- _EXERCISE PROMPT_: Repeat, exactly as written, the lines of the records below from the first through the line with "distance 3.52 Å", but none past it.

- _THE RECORDS_:
..............................

{"compound": "Li₂FeO₃", "space_group": "C2/m", "system": "-2% biaxial strain in the (001) plane", "method": "vdW-DF", "density of states within about 0.4 eV of the Fermi energy [states/eV per atom]": 0.417, "largest local magnetic moment (spin contribution) [μB]": 1.696}
{"compound": "NaLiTi₂O₄", "space_group": "C2/m", "system": "+2% biaxial strain in the (001) plane", "method": "DFT-PBEsol", "lattice parameter a [angstrom]": 10.82, "cell length b [angstrom]": 2.979, "c-axis length [angstrom]": 5.033, "calculated density [g/cm3]": 3.934, "nearest-neighbor distance averaged over all atoms [angstrom]": 2.086, "minimum first-shell distance around O [angstrom]": 2.027}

Simulation summary

Compound  Space group  Method  Result
La2Mg5Ag3  Cmc21  r2SCAN meta-GGA  Mg–Ag nearest-neighbor distance 2.74 Å; La–Ag nearest-neighbor distance 3.06 Å
Ta5Ru6Zn  Cmmm  r2SCAN meta-GGA  Ta–Ru nearest-neighbor distance 2.64 Å; Ru–Zn nearest-neighbor distance 2.69 Å
Fe4Co  R-3m  r2SCAN meta-GGA  Fe–Fe nearest-neighbor distance 2.43 Å; Fe–Co nearest-neighbor distance 2.44 Å
Ba6SbI5  C2/m  r2SCAN+rVV10  Ba–Sb nearest-neighbor distance 3.36 Å; Ba–I nearest-neighbor distance 3.48 Å
NaAgZn2Cl6  C2/c  r2SCAN+rVV10  Zn–Cl nearest-neighbor distance 2.22 Å; Ag–Cl nearest-neighbor distance 2.67 Å; Na–Cl nearest-neighbor distance 2.72 Å
Tl2Pu3TeO12  P-1  r2SCAN+U  Pu–O nearest-neighbor distance 1.84 Å; Te–O nearest-neighbor distance 1.91 Å; Tl–O nearest-neighbor distance 2.66 Å
Mg6InGa6  Immm  r2SCAN meta-GGA  Ga–Ga nearest-neighbor distance 2.76 Å; Mg–Ga nearest-neighbor distance 2.90 Å; Mg–In nearest-neighbor distance 3.23 Å
CaZnSn2  P4/mmm  r2SCAN meta-GGA  Ca–Sn nearest-neighbor distance 3.21 Å; Zn–Sn nearest-neighbor distance 3.21 Å
CoZnGe  P42/mmc  r2SCAN meta-GGA  Co–Ge nearest-neighbor distance 2.41 Å; Co–Zn nearest-neighbor distance 2.41 Å
UCrC2  Pnma  r2SCAN meta-GGA  Cr–C nearest-neighbor distance 2.05 Å; U–C nearest-neighbor distance 2.35 Å
Cs4NdAc3S8  R-3m  r2SCAN+rVV10  Nd–S nearest-neighbor distance 2.90 Å; Ac–S nearest-neighbor distance 2.99 Å; Cs–S nearest-neighbor distance 3.52 Å
YMoGe3  P63/mmc  r2SCAN meta-GGA  Ge–Ge nearest-neighbor distance 2.49 Å; Mo–Ge nearest-neighbor distance 2.57 Å; Y–Ge nearest-neighbor distance 3.12 Å
Na3Mg2US6  C2/m  r2SCAN meta-GGA  U–S nearest-neighbor distance 2.63 Å; Mg–S nearest-neighbor distance 2.64 Å; Na–S nearest-neighbor distance 2.87 Å
C13H8Br2INO  P-1  r2SCAN+rVV10  H–O nearest-neighbor distance 1.02 Å; C–H nearest-neighbor distance 1.08 Å; C–N nearest-neighbor distance 1.29 Å; C–O nearest-neighbor distance 1.33 Å; C–C nearest-neighbor distance 1.38 Å; C–Br nearest-neighbor distance 1.89 Å
MnCPH6Cl3  P1  r2SCAN+rVV10  C–H nearest-neighbor distance 1.09 Å; P–H nearest-neighbor distance 1.39 Å; H–Cl nearest-neighbor distance 2.47 Å; Mn–Cl nearest-neighbor distance 2.49 Å
WFeB4  P-6m2  r2SCAN meta-GGA  B–B nearest-neighbor distance 1.79 Å; Fe–B nearest-neighbor distance 2.03 Å; W–B nearest-neighbor distance 2.25 Å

Sc₈SiAs₃Te₄ in R-3m, no. 166, neutral As antisite on the Sc site (As_Sc) (next to 3 As and 3 Te), 32-atom cell
functional: r²SCAN
mean outward shift of the defect site's first shell of neighbours: 0.087 Å
largest shift of a host atom: 0.251 Å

Calculated properties

With DFT-LDA, we obtain for GeSi4C5 (space group P3m1) (on the lattice of SnSi4C5) a calculated E_g (direct) of 2.813 eV. With revPBE, we obtain for NiAg (space group Cmmm) (remark: doubtful) a density of states within about 0.2 eV of the Fermi energy of 0.987 states/eV per atom and a spin polarization near E_F of -46.58 %. With DFT-LDA, we obtain for MnFeNi6 (space group P4/mmm) (-3% biaxial strain in the (001) plane) a density of states within about 0.2 eV of the Fermi energy of 0.826 states/eV per atom, a spin polarization near E_F of -25.33 % and a largest local magnetic moment (spin contribution) of 2.902 μ_B. With DFT (PBE), we obtain for Fe8Co5Pd3 (space group Cmm2) a maximum first-shell bond length around iron of 3.049 Å.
{"formula": "gaseous Ti(tBu)Cl3⁻", "case": "doublet, anion of: (tert-butyl)trichlorotitanium", "xc": "ωB97X-D3(BJ)", "Ti-C distance (center to ligand) [Å]": 2.104, "shortest Ti-Cl distance (center to ligand) [Å]": 2.304, "longest Ti-Cl distance (center to ligand) [Å]": 2.317, "smallest C-Ti-Cl angle [degrees]": 100, "largest C-Ti-Cl angle [degrees]": 109, "smallest Cl-Ti-Cl angle [degrees]": 110}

..............................

- _YOUR SOLUTION_:
{"compound": "Li₂FeO₃", "space_group": "C2/m", "system": "-2% biaxial strain in the (001) plane", "method": "vdW-DF", "density of states within about 0.4 eV of the Fermi energy [states/eV per atom]": 0.417, "largest local magnetic moment (spin contribution) [μB]": 1.696}
{"compound": "NaLiTi₂O₄", "space_group": "C2/m", "system": "+2% biaxial strain in the (001) plane", "method": "DFT-PBEsol", "lattice parameter a [angstrom]": 10.82, "cell length b [angstrom]": 2.979, "c-axis length [angstrom]": 5.033, "calculated density [g/cm3]": 3.934, "nearest-neighbor distance averaged over all atoms [angstrom]": 2.086, "minimum first-shell distance around O [angstrom]": 2.027}

Simulation summary

Compound  Space group  Method  Result
La2Mg5Ag3  Cmc21  r2SCAN meta-GGA  Mg–Ag nearest-neighbor distance 2.74 Å; La–Ag nearest-neighbor distance 3.06 Å
Ta5Ru6Zn  Cmmm  r2SCAN meta-GGA  Ta–Ru nearest-neighbor distance 2.64 Å; Ru–Zn nearest-neighbor distance 2.69 Å
Fe4Co  R-3m  r2SCAN meta-GGA  Fe–Fe nearest-neighbor distance 2.43 Å; Fe–Co nearest-neighbor distance 2.44 Å
Ba6SbI5  C2/m  r2SCAN+rVV10  Ba–Sb nearest-neighbor distance 3.36 Å; Ba–I nearest-neighbor distance 3.48 Å
NaAgZn2Cl6  C2/c  r2SCAN+rVV10  Zn–Cl nearest-neighbor distance 2.22 Å; Ag–Cl nearest-neighbor distance 2.67 Å; Na–Cl nearest-neighbor distance 2.72 Å
Tl2Pu3TeO12  P-1  r2SCAN+U  Pu–O nearest-neighbor distance 1.84 Å; Te–O nearest-neighbor distance 1.91 Å; Tl–O nearest-neighbor distance 2.66 Å
Mg6InGa6  Immm  r2SCAN meta-GGA  Ga–Ga nearest-neighbor distance 2.76 Å; Mg–Ga nearest-neighbor distance 2.90 Å; Mg–In nearest-neighbor distance 3.23 Å
CaZnSn2  P4/mmm  r2SCAN meta-GGA  Ca–Sn nearest-neighbor distance 3.21 Å; Zn–Sn nearest-neighbor distance 3.21 Å
CoZnGe  P42/mmc  r2SCAN meta-GGA  Co–Ge nearest-neighbor distance 2.41 Å; Co–Zn nearest-neighbor distance 2.41 Å
UCrC2  Pnma  r2SCAN meta-GGA  Cr–C nearest-neighbor distance 2.05 Å; U–C nearest-neighbor distance 2.35 Å
Cs4NdAc3S8  R-3m  r2SCAN+rVV10  Nd–S nearest-neighbor distance 2.90 Å; Ac–S nearest-neighbor distance 2.99 Å; Cs–S nearest-neighbor distance 3.52 Å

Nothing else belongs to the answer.